(Exercise brief)
Below are records; report how many of their lines contain the word "band", giving only the number.

(Dataset excerpts)
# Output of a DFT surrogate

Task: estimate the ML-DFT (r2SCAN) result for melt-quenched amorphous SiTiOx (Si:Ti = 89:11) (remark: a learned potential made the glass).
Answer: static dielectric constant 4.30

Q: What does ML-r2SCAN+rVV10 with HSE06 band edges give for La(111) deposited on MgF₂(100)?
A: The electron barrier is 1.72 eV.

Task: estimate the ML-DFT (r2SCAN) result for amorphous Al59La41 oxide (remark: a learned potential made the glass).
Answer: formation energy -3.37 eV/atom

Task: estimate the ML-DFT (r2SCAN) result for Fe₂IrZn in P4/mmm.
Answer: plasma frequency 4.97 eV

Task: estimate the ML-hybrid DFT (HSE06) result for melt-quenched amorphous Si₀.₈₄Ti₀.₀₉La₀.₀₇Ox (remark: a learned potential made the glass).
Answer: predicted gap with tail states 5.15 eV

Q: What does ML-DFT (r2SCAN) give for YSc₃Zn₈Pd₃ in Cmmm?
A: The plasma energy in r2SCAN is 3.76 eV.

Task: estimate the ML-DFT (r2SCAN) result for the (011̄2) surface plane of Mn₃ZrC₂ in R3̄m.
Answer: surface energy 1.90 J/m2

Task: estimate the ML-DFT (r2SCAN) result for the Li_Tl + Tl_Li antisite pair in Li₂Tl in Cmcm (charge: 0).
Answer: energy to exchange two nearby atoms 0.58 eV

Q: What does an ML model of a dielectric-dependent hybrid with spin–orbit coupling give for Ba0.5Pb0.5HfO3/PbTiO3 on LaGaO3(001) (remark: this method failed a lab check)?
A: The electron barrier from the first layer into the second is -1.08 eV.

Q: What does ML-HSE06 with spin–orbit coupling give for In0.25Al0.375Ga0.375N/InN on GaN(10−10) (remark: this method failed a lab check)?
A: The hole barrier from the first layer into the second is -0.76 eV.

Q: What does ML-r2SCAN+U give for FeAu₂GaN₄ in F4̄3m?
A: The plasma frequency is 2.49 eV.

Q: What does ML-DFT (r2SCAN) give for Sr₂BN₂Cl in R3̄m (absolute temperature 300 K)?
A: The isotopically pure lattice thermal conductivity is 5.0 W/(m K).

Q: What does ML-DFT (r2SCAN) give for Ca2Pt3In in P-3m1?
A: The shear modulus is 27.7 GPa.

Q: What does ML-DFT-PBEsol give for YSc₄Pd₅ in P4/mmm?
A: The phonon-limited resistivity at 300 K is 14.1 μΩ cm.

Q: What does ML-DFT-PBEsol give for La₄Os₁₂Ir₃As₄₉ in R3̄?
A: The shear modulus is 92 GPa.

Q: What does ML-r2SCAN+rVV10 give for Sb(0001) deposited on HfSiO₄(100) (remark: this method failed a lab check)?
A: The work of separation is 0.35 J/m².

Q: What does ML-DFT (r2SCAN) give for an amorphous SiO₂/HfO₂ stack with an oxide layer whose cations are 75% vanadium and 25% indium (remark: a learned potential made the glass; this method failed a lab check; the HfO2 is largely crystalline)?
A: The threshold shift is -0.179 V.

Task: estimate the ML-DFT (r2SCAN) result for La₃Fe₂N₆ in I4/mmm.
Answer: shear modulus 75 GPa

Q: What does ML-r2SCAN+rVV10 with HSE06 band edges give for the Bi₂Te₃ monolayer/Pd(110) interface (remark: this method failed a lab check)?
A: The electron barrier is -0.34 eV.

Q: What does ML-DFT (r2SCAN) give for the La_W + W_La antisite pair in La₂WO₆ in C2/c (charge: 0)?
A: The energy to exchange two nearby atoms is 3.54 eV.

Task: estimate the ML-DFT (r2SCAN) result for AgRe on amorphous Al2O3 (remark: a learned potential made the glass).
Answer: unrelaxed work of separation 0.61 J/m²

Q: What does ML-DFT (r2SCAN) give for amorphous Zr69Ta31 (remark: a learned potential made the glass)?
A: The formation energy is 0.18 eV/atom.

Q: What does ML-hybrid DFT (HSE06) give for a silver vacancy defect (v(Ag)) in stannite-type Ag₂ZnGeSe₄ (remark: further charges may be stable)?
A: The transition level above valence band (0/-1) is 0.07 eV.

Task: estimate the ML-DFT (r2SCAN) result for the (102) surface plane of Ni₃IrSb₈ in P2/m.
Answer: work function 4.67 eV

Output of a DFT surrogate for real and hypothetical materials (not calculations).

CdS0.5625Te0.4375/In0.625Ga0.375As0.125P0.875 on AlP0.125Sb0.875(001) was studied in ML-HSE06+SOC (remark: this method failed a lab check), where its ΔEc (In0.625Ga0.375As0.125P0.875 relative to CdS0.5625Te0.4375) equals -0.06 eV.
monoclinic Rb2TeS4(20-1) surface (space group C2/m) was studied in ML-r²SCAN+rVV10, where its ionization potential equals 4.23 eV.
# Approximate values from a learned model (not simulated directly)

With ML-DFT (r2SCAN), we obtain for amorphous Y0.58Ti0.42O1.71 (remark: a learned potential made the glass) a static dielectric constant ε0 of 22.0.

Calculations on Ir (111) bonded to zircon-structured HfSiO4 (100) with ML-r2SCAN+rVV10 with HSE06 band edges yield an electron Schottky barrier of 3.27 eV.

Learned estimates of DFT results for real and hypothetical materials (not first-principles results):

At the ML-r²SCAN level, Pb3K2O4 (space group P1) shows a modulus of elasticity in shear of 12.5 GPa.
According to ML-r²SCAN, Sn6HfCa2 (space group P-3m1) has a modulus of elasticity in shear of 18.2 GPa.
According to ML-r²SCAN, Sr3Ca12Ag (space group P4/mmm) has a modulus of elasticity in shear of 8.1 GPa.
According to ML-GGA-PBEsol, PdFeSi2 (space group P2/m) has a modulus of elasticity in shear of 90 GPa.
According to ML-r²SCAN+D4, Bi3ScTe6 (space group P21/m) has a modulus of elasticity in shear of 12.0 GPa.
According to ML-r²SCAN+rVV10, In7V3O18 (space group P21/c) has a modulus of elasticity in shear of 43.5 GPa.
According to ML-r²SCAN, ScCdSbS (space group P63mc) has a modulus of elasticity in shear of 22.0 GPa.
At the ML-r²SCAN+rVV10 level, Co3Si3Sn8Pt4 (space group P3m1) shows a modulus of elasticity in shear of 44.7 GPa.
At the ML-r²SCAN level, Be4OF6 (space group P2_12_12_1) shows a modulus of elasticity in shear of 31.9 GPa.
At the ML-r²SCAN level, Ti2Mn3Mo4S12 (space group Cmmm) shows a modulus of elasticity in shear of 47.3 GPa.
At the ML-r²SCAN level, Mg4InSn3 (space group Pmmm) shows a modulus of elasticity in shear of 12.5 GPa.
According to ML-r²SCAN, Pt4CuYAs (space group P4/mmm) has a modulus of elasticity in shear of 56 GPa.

(Reply to the exercise)
4